Exercise details. In the listing below, find the line containing "We ran ML-DFT-r2SCAN on Al" and the line containing "CaK3F5 = 1.89 10.43 1208 345". Repeat exactly those two lines and every line between them, nothing more.

Material for the task.
-----

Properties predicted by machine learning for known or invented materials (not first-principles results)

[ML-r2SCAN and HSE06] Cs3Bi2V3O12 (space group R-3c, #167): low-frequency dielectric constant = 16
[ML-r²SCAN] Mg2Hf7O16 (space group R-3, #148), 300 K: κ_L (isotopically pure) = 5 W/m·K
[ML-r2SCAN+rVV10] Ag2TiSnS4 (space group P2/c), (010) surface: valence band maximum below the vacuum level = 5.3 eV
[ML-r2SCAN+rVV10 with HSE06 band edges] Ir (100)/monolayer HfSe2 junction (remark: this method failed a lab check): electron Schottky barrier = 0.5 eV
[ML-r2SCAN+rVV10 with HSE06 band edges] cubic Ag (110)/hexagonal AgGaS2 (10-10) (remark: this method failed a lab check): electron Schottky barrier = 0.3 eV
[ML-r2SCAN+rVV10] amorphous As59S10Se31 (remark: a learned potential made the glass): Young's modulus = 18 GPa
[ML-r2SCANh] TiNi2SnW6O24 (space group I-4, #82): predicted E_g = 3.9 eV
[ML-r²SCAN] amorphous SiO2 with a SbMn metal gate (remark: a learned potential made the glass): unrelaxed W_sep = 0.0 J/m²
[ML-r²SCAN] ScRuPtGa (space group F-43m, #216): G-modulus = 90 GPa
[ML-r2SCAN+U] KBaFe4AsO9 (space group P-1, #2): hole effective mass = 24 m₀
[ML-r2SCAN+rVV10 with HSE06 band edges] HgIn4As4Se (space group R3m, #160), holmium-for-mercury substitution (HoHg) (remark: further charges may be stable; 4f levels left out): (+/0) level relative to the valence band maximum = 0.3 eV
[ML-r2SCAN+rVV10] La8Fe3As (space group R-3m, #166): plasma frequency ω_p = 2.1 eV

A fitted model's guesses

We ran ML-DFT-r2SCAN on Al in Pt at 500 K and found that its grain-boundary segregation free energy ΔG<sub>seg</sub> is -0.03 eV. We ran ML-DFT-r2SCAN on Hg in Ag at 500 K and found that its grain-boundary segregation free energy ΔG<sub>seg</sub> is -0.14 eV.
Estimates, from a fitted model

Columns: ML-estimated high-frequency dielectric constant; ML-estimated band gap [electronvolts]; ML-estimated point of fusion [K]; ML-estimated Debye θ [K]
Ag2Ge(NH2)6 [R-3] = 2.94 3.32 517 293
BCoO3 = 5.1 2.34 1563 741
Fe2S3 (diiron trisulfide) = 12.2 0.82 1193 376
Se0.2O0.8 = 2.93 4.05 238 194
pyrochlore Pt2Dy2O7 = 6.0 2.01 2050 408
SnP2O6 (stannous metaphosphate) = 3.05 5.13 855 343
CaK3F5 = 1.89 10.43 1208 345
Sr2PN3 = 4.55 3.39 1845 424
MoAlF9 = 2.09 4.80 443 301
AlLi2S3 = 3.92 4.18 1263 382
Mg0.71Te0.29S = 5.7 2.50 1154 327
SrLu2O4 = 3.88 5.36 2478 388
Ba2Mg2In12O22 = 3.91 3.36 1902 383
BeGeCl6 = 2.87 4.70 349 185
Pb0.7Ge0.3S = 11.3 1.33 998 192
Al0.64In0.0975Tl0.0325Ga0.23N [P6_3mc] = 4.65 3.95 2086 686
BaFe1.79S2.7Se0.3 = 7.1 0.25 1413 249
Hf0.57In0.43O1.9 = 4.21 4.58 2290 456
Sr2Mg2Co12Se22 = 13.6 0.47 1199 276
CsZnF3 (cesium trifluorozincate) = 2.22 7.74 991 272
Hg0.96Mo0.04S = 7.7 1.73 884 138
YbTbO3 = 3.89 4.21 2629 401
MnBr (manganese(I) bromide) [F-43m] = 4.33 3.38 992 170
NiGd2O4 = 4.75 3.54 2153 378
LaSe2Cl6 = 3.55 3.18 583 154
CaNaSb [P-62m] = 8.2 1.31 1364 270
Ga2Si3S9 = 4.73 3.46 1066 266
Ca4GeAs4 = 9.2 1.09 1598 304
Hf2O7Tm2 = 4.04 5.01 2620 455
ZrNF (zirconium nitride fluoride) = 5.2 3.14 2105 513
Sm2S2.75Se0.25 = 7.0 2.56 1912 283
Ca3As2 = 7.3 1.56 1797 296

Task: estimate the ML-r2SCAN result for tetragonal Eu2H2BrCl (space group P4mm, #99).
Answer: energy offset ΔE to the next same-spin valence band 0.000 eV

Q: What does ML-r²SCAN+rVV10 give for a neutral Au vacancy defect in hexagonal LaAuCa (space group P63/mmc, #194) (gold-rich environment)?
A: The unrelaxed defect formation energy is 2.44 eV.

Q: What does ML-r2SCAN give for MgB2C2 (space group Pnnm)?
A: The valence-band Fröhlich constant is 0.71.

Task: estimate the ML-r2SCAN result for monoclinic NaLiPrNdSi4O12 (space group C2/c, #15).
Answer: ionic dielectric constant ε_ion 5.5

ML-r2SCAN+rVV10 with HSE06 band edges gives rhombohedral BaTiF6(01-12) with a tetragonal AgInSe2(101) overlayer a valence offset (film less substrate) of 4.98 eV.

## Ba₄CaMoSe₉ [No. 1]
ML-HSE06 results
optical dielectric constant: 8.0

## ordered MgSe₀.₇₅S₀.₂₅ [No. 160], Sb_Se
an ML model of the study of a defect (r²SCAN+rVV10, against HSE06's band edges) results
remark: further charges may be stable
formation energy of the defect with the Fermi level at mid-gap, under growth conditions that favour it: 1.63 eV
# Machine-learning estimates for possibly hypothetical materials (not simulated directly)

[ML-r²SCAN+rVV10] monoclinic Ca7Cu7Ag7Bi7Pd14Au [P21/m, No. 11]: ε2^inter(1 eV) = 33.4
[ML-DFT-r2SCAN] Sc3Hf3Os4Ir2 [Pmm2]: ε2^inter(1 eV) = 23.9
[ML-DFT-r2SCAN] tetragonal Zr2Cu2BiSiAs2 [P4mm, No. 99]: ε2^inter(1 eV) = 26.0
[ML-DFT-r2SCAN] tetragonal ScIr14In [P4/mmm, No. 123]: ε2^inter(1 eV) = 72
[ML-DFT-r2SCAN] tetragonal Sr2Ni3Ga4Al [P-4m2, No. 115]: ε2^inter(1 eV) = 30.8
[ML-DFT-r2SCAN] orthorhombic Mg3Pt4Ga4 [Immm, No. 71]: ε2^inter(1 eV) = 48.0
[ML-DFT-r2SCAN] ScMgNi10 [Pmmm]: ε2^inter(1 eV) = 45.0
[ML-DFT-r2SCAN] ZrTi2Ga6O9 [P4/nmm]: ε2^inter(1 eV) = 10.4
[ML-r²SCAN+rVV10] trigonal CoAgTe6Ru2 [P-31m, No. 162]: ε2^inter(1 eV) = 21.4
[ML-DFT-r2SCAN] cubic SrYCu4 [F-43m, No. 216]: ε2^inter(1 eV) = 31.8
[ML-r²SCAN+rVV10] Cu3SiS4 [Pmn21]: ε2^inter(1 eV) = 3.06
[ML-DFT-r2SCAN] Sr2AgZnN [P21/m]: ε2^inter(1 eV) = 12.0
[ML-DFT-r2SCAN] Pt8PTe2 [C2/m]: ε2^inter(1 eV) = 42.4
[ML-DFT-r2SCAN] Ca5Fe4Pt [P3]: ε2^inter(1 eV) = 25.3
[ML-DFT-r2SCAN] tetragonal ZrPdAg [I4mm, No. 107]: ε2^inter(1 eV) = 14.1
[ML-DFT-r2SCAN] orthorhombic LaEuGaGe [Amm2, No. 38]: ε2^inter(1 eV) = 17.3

-----

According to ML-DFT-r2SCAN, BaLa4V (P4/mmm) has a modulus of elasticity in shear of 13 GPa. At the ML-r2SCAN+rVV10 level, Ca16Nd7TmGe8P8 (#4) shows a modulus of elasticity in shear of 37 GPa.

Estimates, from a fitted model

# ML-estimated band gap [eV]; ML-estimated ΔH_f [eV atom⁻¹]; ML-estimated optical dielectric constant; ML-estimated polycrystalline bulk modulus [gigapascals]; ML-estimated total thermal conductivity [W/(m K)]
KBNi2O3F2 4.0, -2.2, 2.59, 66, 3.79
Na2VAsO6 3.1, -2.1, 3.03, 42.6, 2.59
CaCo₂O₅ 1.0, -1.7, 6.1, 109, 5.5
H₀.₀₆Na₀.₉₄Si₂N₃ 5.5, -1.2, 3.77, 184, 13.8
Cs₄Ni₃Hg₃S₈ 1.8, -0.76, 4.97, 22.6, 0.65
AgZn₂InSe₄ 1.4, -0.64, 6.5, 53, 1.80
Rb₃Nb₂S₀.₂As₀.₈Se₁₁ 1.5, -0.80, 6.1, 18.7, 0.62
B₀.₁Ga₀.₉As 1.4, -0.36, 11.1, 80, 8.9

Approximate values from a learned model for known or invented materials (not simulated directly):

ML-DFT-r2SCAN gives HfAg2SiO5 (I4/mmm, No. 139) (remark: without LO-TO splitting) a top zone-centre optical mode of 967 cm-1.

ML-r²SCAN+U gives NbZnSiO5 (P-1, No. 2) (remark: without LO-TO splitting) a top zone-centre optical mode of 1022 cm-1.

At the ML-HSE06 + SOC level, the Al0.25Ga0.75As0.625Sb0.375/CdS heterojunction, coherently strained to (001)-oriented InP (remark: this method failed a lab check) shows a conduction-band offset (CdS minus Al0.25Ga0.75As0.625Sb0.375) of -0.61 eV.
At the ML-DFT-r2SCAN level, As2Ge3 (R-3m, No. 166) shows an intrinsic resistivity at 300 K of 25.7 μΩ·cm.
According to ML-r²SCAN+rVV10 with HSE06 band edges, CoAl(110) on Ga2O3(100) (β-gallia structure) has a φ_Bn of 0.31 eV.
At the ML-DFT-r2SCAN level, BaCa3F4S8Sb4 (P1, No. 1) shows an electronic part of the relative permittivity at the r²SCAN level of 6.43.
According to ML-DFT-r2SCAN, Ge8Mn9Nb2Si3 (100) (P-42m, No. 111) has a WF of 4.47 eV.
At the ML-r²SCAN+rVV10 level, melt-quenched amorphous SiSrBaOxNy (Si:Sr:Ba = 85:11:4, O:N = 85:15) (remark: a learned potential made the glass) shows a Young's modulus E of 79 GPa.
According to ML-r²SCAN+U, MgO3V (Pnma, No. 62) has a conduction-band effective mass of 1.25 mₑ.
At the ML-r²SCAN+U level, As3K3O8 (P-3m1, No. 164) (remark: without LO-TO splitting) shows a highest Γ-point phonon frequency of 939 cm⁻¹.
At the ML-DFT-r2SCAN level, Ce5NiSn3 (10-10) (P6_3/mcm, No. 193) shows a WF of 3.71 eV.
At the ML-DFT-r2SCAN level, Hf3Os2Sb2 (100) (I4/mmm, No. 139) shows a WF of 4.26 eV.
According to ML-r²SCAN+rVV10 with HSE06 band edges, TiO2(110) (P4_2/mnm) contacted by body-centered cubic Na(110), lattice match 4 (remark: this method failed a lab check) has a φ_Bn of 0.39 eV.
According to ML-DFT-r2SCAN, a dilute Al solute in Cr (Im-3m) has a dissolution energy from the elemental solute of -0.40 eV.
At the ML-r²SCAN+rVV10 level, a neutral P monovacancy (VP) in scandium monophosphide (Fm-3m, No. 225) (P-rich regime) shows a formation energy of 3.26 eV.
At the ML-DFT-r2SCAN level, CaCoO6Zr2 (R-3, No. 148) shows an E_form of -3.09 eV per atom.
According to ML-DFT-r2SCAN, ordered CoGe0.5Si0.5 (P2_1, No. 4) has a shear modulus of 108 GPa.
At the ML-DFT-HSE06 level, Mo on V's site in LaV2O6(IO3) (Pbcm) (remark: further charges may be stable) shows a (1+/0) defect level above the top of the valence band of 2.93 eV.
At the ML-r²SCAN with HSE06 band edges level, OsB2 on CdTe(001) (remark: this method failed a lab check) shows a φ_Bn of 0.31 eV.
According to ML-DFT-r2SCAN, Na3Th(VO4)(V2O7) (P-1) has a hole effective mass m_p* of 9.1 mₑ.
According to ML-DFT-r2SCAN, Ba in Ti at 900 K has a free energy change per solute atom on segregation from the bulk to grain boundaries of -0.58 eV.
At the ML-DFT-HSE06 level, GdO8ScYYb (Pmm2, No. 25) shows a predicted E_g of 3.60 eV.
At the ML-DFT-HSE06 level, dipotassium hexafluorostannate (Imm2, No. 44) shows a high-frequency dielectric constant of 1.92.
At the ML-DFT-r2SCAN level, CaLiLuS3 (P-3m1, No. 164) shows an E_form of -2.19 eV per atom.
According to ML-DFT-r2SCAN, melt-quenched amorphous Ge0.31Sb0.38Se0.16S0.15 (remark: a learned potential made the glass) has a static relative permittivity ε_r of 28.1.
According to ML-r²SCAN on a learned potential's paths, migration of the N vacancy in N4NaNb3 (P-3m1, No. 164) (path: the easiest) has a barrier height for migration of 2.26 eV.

-----

Finished task.
We ran ML-DFT-r2SCAN on Al in Pt at 500 K and found that its grain-boundary segregation free energy ΔG<sub>seg</sub> is -0.03 eV. We ran ML-DFT-r2SCAN on Hg in Ag at 500 K and found that its grain-boundary segregation free energy ΔG<sub>seg</sub> is -0.14 eV.
Estimates, from a fitted model

Columns: ML-estimated high-frequency dielectric constant; ML-estimated band gap [electronvolts]; ML-estimated point of fusion [K]; ML-estimated Debye θ [K]
Ag2Ge(NH2)6 [R-3] = 2.94 3.32 517 293
BCoO3 = 5.1 2.34 1563 741
Fe2S3 (diiron trisulfide) = 12.2 0.82 1193 376
Se0.2O0.8 = 2.93 4.05 238 194
pyrochlore Pt2Dy2O7 = 6.0 2.01 2050 408
SnP2O6 (stannous metaphosphate) = 3.05 5.13 855 343
CaK3F5 = 1.89 10.43 1208 345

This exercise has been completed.